Task item >> Would you retype every record below exactly as written?

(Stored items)
Content starts

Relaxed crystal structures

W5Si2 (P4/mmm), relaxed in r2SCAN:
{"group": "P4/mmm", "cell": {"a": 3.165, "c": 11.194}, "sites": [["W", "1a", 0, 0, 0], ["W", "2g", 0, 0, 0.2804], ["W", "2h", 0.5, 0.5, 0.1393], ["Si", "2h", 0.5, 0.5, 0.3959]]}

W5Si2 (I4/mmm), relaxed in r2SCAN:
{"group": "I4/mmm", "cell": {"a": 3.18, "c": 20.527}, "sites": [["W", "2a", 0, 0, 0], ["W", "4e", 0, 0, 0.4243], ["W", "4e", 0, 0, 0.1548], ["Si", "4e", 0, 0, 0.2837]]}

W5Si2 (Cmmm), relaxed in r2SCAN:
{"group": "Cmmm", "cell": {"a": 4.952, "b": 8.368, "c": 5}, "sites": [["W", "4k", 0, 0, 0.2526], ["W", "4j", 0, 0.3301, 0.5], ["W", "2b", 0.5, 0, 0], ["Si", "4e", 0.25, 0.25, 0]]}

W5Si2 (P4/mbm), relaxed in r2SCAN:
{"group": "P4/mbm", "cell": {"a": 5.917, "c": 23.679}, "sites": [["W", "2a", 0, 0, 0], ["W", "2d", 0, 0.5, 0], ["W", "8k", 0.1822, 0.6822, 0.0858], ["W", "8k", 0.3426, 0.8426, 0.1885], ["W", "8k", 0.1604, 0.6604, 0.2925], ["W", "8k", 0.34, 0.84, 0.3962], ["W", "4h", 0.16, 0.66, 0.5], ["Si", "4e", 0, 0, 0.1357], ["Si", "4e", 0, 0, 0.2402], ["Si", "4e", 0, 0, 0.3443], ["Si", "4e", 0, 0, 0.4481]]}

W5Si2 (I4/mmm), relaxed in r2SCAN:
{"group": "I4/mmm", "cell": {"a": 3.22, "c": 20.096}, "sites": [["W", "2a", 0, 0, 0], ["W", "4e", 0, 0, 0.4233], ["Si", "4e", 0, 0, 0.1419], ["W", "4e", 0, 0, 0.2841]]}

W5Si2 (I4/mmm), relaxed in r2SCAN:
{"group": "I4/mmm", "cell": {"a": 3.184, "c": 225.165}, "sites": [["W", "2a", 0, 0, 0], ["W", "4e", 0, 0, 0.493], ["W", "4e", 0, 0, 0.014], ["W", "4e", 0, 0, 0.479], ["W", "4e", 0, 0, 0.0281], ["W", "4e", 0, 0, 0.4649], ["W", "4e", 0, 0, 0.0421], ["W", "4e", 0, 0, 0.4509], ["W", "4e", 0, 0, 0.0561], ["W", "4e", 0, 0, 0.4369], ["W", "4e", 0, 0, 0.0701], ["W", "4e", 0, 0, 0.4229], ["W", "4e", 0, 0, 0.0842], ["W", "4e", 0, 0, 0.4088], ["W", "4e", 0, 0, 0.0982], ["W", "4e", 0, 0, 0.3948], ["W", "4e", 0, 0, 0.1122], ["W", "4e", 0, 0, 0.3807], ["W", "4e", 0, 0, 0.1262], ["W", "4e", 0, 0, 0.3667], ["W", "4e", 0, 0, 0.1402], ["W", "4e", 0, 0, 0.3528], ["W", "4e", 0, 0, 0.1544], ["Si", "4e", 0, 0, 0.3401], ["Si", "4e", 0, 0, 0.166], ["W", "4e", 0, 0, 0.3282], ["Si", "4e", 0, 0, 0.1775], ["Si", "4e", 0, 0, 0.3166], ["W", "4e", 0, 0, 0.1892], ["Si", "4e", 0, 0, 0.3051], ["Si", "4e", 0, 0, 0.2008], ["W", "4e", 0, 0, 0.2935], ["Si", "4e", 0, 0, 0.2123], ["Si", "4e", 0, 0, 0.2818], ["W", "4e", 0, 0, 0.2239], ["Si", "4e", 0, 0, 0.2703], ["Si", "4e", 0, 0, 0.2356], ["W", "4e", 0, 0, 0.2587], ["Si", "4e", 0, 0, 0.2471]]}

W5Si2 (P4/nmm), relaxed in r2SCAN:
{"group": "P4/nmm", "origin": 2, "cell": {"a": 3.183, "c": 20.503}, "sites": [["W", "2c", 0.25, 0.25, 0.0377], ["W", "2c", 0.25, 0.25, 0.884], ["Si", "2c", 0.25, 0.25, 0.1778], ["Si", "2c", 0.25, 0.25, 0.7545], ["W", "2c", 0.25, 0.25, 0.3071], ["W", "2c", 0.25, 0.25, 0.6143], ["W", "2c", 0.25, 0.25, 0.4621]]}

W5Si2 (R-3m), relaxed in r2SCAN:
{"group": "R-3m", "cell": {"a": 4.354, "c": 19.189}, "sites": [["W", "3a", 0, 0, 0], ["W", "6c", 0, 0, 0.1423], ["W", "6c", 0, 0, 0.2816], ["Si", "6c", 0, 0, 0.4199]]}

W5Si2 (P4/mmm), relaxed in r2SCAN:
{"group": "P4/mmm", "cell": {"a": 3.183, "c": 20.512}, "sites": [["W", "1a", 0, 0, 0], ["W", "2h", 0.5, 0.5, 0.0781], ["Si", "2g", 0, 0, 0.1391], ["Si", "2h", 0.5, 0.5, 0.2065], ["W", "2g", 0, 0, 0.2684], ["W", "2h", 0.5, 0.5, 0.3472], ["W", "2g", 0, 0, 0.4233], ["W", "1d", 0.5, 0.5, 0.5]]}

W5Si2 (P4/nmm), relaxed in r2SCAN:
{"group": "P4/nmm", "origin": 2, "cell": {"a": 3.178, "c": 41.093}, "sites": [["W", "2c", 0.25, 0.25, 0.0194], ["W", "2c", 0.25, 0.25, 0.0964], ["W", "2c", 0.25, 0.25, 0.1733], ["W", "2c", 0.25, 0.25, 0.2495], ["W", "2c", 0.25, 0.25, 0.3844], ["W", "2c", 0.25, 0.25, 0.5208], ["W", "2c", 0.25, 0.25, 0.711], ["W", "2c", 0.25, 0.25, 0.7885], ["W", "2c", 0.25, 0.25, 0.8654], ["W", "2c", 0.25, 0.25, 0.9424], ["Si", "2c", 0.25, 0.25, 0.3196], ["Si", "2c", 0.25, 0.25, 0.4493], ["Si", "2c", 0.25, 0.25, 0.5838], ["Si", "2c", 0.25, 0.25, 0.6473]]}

Content ends

Exercise response >>
Relaxed crystal structures

W5Si2 (P4/mmm), relaxed in r2SCAN:
{"group": "P4/mmm", "cell": {"a": 3.165, "c": 11.194}, "sites": [["W", "1a", 0, 0, 0], ["W", "2g", 0, 0, 0.2804], ["W", "2h", 0.5, 0.5, 0.1393], ["Si", "2h", 0.5, 0.5, 0.3959]]}

W5Si2 (I4/mmm), relaxed in r2SCAN:
{"group": "I4/mmm", "cell": {"a": 3.18, "c": 20.527}, "sites": [["W", "2a", 0, 0, 0], ["W", "4e", 0, 0, 0.4243], ["W", "4e", 0, 0, 0.1548], ["Si", "4e", 0, 0, 0.2837]]}

W5Si2 (Cmmm), relaxed in r2SCAN:
{"group": "Cmmm", "cell": {"a": 4.952, "b": 8.368, "c": 5}, "sites": [["W", "4k", 0, 0, 0.2526], ["W", "4j", 0, 0.3301, 0.5], ["W", "2b", 0.5, 0, 0], ["Si", "4e", 0.25, 0.25, 0]]}

W5Si2 (P4/mbm), relaxed in r2SCAN:
{"group": "P4/mbm", "cell": {"a": 5.917, "c": 23.679}, "sites": [["W", "2a", 0, 0, 0], ["W", "2d", 0, 0.5, 0], ["W", "8k", 0.1822, 0.6822, 0.0858], ["W", "8k", 0.3426, 0.8426, 0.1885], ["W", "8k", 0.1604, 0.6604, 0.2925], ["W", "8k", 0.34, 0.84, 0.3962], ["W", "4h", 0.16, 0.66, 0.5], ["Si", "4e", 0, 0, 0.1357], ["Si", "4e", 0, 0, 0.2402], ["Si", "4e", 0, 0, 0.3443], ["Si", "4e", 0, 0, 0.4481]]}

W5Si2 (I4/mmm), relaxed in r2SCAN:
{"group": "I4/mmm", "cell": {"a": 3.22, "c": 20.096}, "sites": [["W", "2a", 0, 0, 0], ["W", "4e", 0, 0, 0.4233], ["Si", "4e", 0, 0, 0.1419], ["W", "4e", 0, 0, 0.2841]]}

W5Si2 (I4/mmm), relaxed in r2SCAN:
{"group": "I4/mmm", "cell": {"a": 3.184, "c": 225.165}, "sites": [["W", "2a", 0, 0, 0], ["W", "4e", 0, 0, 0.493], ["W", "4e", 0, 0, 0.014], ["W", "4e", 0, 0, 0.479], ["W", "4e", 0, 0, 0.0281], ["W", "4e", 0, 0, 0.4649], ["W", "4e", 0, 0, 0.0421], ["W", "4e", 0, 0, 0.4509], ["W", "4e", 0, 0, 0.0561], ["W", "4e", 0, 0, 0.4369], ["W", "4e", 0, 0, 0.0701], ["W", "4e", 0, 0, 0.4229], ["W", "4e", 0, 0, 0.0842], ["W", "4e", 0, 0, 0.4088], ["W", "4e", 0, 0, 0.0982], ["W", "4e", 0, 0, 0.3948], ["W", "4e", 0, 0, 0.1122], ["W", "4e", 0, 0, 0.3807], ["W", "4e", 0, 0, 0.1262], ["W", "4e", 0, 0, 0.3667], ["W", "4e", 0, 0, 0.1402], ["W", "4e", 0, 0, 0.3528], ["W", "4e", 0, 0, 0.1544], ["Si", "4e", 0, 0, 0.3401], ["Si", "4e", 0, 0, 0.166], ["W", "4e", 0, 0, 0.3282], ["Si", "4e", 0, 0, 0.1775], ["Si", "4e", 0, 0, 0.3166], ["W", "4e", 0, 0, 0.1892], ["Si", "4e", 0, 0, 0.3051], ["Si", "4e", 0, 0, 0.2008], ["W", "4e", 0, 0, 0.2935], ["Si", "4e", 0, 0, 0.2123], ["Si", "4e", 0, 0, 0.2818], ["W", "4e", 0, 0, 0.2239], ["Si", "4e", 0, 0, 0.2703], ["Si", "4e", 0, 0, 0.2356], ["W", "4e", 0, 0, 0.2587], ["Si", "4e", 0, 0, 0.2471]]}

W5Si2 (P4/nmm), relaxed in r2SCAN:
{"group": "P4/nmm", "origin": 2, "cell": {"a": 3.183, "c": 20.503}, "sites": [["W", "2c", 0.25, 0.25, 0.0377], ["W", "2c", 0.25, 0.25, 0.884], ["Si", "2c", 0.25, 0.25, 0.1778], ["Si", "2c", 0.25, 0.25, 0.7545], ["W", "2c", 0.25, 0.25, 0.3071], ["W", "2c", 0.25, 0.25, 0.6143], ["W", "2c", 0.25, 0.25, 0.4621]]}

W5Si2 (R-3m), relaxed in r2SCAN:
{"group": "R-3m", "cell": {"a": 4.354, "c": 19.189}, "sites": [["W", "3a", 0, 0, 0], ["W", "6c", 0, 0, 0.1423], ["W", "6c", 0, 0, 0.2816], ["Si", "6c", 0, 0, 0.4199]]}

W5Si2 (P4/mmm), relaxed in r2SCAN:
{"group": "P4/mmm", "cell": {"a": 3.183, "c": 20.512}, "sites": [["W", "1a", 0, 0, 0], ["W", "2h", 0.5, 0.5, 0.0781], ["Si", "2g", 0, 0, 0.1391], ["Si", "2h", 0.5, 0.5, 0.2065], ["W", "2g", 0, 0, 0.2684], ["W", "2h", 0.5, 0.5, 0.3472], ["W", "2g", 0, 0, 0.4233], ["W", "1d", 0.5, 0.5, 0.5]]}

W5Si2 (P4/nmm), relaxed in r2SCAN:
{"group": "P4/nmm", "origin": 2, "cell": {"a": 3.178, "c": 41.093}, "sites": [["W", "2c", 0.25, 0.25, 0.0194], ["W", "2c", 0.25, 0.25, 0.0964], ["W", "2c", 0.25, 0.25, 0.1733], ["W", "2c", 0.25, 0.25, 0.2495], ["W", "2c", 0.25, 0.25, 0.3844], ["W", "2c", 0.25, 0.25, 0.5208], ["W", "2c", 0.25, 0.25, 0.711], ["W", "2c", 0.25, 0.25, 0.7885], ["W", "2c", 0.25, 0.25, 0.8654], ["W", "2c", 0.25, 0.25, 0.9424], ["Si", "2c", 0.25, 0.25, 0.3196], ["Si", "2c", 0.25, 0.25, 0.4493], ["Si", "2c", 0.25, 0.25, 0.5838], ["Si", "2c", 0.25, 0.25, 0.6473]]}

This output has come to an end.